-- Problem description --
What is needed is an exact copy of the lines in the listing below, from the one with "Bi 0.029 5.684 7.451" up to and including the one with "Bi 3.377 10.323 8.87", with no other lines.

-- Data excerpts --
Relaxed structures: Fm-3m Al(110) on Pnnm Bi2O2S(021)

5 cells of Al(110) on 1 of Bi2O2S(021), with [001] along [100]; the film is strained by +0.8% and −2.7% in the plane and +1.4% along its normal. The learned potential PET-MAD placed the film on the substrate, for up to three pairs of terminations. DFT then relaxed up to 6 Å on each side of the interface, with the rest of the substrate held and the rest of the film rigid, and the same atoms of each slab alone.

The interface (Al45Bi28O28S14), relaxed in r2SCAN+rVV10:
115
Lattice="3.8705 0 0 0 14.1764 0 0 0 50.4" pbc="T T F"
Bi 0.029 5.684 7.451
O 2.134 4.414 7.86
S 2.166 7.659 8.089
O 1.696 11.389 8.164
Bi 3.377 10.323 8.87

==

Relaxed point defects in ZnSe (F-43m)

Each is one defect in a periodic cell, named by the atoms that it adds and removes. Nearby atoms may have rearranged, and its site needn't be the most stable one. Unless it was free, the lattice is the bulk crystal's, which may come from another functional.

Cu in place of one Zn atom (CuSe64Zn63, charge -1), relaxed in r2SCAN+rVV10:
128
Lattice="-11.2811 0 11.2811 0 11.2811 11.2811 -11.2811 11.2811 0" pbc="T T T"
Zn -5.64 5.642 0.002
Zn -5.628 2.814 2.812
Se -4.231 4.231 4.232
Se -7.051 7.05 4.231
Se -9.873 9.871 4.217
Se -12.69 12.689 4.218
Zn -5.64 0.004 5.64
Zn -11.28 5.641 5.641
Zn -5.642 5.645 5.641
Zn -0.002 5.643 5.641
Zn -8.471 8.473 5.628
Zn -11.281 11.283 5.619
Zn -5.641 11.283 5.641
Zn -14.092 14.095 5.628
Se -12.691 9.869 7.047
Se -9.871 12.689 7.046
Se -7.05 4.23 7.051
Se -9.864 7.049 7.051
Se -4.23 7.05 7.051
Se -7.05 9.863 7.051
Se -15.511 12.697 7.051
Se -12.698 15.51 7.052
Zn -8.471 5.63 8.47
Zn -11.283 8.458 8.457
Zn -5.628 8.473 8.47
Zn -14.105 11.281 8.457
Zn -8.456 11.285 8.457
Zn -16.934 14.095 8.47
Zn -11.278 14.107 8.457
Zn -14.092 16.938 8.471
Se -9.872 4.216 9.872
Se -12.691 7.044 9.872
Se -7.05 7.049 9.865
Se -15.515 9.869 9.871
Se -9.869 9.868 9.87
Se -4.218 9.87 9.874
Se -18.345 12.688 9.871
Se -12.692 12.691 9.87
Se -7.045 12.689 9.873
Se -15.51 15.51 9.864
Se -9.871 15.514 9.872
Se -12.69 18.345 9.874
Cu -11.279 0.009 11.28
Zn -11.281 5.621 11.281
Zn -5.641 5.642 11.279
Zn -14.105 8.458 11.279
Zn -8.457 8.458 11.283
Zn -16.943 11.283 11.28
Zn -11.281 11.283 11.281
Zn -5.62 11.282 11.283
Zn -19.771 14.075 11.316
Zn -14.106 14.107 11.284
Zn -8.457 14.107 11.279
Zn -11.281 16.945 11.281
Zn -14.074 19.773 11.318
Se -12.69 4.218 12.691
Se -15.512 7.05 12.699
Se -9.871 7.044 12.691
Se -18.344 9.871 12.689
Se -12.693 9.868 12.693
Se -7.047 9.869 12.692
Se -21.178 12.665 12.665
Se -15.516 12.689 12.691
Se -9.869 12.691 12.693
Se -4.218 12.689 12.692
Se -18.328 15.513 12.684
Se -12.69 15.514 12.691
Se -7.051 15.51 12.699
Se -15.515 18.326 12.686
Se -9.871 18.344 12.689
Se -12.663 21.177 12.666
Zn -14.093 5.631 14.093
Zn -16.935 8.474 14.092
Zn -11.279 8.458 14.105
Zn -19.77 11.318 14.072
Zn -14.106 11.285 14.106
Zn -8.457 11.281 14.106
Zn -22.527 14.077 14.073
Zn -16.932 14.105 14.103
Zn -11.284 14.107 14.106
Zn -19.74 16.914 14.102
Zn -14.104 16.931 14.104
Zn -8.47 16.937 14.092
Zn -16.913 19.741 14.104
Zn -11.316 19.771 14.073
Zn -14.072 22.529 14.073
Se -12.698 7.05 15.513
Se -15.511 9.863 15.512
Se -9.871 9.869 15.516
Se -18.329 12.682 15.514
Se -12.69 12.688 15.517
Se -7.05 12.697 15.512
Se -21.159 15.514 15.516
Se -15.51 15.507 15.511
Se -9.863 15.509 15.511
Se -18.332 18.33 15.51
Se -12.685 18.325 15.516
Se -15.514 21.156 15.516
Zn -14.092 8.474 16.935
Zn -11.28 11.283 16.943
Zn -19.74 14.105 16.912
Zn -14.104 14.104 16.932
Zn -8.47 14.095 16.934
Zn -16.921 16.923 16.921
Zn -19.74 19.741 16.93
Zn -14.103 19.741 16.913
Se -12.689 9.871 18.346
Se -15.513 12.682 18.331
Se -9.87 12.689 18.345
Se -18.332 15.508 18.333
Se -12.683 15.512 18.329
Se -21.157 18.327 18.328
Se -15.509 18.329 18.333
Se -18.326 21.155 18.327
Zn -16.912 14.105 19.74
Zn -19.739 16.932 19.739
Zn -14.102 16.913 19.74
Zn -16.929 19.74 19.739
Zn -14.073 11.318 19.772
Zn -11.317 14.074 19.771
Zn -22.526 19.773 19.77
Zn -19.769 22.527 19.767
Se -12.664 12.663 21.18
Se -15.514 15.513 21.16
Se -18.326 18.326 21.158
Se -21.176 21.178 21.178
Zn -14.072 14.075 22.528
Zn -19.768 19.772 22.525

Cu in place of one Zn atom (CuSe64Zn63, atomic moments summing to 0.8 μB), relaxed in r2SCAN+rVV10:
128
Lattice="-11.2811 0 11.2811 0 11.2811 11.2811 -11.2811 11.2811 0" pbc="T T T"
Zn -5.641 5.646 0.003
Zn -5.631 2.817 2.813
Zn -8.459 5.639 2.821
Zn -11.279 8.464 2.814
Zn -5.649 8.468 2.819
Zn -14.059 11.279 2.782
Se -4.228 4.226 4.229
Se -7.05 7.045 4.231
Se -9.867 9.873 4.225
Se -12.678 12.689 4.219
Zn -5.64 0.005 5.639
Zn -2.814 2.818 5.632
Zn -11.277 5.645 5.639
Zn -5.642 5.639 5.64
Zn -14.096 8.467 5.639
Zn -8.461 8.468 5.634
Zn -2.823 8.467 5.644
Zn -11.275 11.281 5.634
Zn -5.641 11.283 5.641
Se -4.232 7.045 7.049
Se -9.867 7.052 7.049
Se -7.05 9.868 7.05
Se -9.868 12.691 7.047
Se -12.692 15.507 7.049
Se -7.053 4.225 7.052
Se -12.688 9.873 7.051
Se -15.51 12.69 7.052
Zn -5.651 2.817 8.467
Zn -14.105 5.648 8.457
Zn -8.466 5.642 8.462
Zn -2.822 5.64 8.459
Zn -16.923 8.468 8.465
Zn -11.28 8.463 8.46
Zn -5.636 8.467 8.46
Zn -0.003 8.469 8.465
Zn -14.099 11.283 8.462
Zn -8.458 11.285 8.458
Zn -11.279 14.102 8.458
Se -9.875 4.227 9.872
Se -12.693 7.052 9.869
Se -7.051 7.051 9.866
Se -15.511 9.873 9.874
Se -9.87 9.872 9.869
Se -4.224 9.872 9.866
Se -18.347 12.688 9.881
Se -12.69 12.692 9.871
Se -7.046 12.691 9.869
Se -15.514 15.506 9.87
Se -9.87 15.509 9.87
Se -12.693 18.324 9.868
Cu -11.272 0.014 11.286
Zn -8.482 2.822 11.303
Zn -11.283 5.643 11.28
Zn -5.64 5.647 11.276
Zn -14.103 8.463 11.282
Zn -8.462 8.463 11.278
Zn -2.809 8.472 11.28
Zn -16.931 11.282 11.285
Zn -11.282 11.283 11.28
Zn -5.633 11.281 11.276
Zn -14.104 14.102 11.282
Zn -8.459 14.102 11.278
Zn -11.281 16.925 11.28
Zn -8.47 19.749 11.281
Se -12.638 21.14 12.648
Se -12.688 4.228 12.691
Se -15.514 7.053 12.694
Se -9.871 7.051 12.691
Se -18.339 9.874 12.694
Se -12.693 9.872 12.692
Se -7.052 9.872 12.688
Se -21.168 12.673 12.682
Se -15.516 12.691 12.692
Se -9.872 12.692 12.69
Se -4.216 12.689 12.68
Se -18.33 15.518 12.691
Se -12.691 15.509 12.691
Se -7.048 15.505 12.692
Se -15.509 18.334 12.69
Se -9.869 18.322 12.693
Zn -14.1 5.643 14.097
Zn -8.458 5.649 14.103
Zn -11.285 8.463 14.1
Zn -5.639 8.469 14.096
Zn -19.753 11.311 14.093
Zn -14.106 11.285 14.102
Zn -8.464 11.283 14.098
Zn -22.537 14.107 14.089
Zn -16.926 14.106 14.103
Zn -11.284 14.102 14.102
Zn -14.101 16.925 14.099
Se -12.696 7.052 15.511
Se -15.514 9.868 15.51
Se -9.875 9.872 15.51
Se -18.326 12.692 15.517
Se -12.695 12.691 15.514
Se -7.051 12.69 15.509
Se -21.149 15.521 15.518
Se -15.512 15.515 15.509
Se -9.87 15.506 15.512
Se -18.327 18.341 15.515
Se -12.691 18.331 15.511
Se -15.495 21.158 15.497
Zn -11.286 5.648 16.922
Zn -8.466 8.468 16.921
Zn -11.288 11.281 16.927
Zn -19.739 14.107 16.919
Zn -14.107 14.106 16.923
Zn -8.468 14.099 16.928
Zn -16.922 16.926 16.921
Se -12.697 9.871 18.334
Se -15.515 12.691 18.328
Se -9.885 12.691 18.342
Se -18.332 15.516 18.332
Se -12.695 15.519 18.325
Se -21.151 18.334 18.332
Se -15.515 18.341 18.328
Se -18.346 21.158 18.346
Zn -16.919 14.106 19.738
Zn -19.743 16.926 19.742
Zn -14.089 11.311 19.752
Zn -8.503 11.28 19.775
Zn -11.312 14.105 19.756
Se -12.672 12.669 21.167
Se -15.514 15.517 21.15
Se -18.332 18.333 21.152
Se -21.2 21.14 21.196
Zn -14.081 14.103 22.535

---

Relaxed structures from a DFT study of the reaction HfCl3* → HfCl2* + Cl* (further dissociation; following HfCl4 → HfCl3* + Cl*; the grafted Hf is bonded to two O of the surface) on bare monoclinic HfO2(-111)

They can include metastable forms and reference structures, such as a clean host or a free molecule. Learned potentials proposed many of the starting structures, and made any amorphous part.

-- Response to the task --
Bi 0.029 5.684 7.451
O 2.134 4.414 7.86
S 2.166 7.659 8.089
O 1.696 11.389 8.164
Bi 3.377 10.323 8.87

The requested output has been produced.